Your task: Transcribe the records word for word, leaving nothing out.

(Stored items)
·····

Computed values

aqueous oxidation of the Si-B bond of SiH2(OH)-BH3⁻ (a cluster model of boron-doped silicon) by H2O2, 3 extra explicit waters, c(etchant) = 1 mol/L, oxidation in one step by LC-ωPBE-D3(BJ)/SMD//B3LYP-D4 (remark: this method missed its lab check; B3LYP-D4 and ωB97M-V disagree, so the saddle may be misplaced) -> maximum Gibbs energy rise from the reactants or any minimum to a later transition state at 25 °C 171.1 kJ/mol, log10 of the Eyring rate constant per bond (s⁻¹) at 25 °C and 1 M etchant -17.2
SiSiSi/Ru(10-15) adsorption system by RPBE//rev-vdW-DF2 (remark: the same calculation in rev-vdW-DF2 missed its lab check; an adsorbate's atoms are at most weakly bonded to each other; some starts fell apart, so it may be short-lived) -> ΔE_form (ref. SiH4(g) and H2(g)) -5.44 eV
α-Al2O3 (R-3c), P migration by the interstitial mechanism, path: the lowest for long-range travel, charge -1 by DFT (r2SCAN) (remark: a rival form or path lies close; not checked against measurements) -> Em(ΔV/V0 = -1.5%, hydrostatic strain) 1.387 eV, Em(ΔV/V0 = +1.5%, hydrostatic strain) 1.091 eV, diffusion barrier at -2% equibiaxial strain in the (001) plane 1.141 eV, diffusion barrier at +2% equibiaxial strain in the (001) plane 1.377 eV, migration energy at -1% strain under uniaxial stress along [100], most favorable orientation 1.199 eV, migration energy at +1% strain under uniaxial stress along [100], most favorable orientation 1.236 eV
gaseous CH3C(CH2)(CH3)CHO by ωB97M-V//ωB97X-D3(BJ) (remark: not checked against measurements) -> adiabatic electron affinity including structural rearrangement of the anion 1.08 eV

·····

Task response:
Computed values

aqueous oxidation of the Si-B bond of SiH2(OH)-BH3⁻ (a cluster model of boron-doped silicon) by H2O2, 3 extra explicit waters, c(etchant) = 1 mol/L, oxidation in one step by LC-ωPBE-D3(BJ)/SMD//B3LYP-D4 (remark: this method missed its lab check; B3LYP-D4 and ωB97M-V disagree, so the saddle may be misplaced) -> maximum Gibbs energy rise from the reactants or any minimum to a later transition state at 25 °C 171.1 kJ/mol, log10 of the Eyring rate constant per bond (s⁻¹) at 25 °C and 1 M etchant -17.2
SiSiSi/Ru(10-15) adsorption system by RPBE//rev-vdW-DF2 (remark: the same calculation in rev-vdW-DF2 missed its lab check; an adsorbate's atoms are at most weakly bonded to each other; some starts fell apart, so it may be short-lived) -> ΔE_form (ref. SiH4(g) and H2(g)) -5.44 eV
α-Al2O3 (R-3c), P migration by the interstitial mechanism, path: the lowest for long-range travel, charge -1 by DFT (r2SCAN) (remark: a rival form or path lies close; not checked against measurements) -> Em(ΔV/V0 = -1.5%, hydrostatic strain) 1.387 eV, Em(ΔV/V0 = +1.5%, hydrostatic strain) 1.091 eV, diffusion barrier at -2% equibiaxial strain in the (001) plane 1.141 eV, diffusion barrier at +2% equibiaxial strain in the (001) plane 1.377 eV, migration energy at -1% strain under uniaxial stress along [100], most favorable orientation 1.199 eV, migration energy at +1% strain under uniaxial stress along [100], most favorable orientation 1.236 eV
gaseous CH3C(CH2)(CH3)CHO by ωB97M-V//ωB97X-D3(BJ) (remark: not checked against measurements) -> adiabatic electron affinity including structural rearrangement of the anion 1.08 eV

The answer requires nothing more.